Scan the data for "vacancy" and copy each matching line.

*** Opening Data shown ***

First-principles data

nickel monoaluminide in Pm-3m, cubic, one Ar atom captured by the Ni monovacancy; RPBE on rescaled r2SCAN geometries (remark: not checked against measurements; the small cell strains the interstitial, raising its energy); log10 of the vacancy-to-host-atom ratio at which half of the argon is trapped at 100 °C -55.8; log10 of the vacancy-to-host-atom ratio at which half of the argon is trapped at 400 °C -30.8; log10 of the vacancy-to-host-atom ratio at which half of the argon is trapped at 800 °C -19.2
copper dialuminide in I4/mcm, tetragonal, one Ar atom captured by the Al monovacancy; DFT (r2SCAN) (remark: not checked against measurements; the small cell strains the interstitial, raising its energy); log10 of the vacancy-to-host-atom ratio at which half of the argon is trapped at 100 °C -34.7; log10 of the vacancy-to-host-atom ratio at which half of the argon is trapped at 400 °C -19.4; log10 of the vacancy-to-host-atom ratio at which half of the argon is trapped at 800 °C -12.3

*** Closing Data shown ***

● **Output**:
nickel monoaluminide in Pm-3m, cubic, one Ar atom captured by the Ni monovacancy; RPBE on rescaled r2SCAN geometries (remark: not checked against measurements; the small cell strains the interstitial, raising its energy); log10 of the vacancy-to-host-atom ratio at which half of the argon is trapped at 100 °C -55.8; log10 of the vacancy-to-host-atom ratio at which half of the argon is trapped at 400 °C -30.8; log10 of the vacancy-to-host-atom ratio at which half of the argon is trapped at 800 °C -19.2
copper dialuminide in I4/mcm, tetragonal, one Ar atom captured by the Al monovacancy; DFT (r2SCAN) (remark: not checked against measurements; the small cell strains the interstitial, raising its energy); log10 of the vacancy-to-host-atom ratio at which half of the argon is trapped at 100 °C -34.7; log10 of the vacancy-to-host-atom ratio at which half of the argon is trapped at 400 °C -19.4; log10 of the vacancy-to-host-atom ratio at which half of the argon is trapped at 800 °C -12.3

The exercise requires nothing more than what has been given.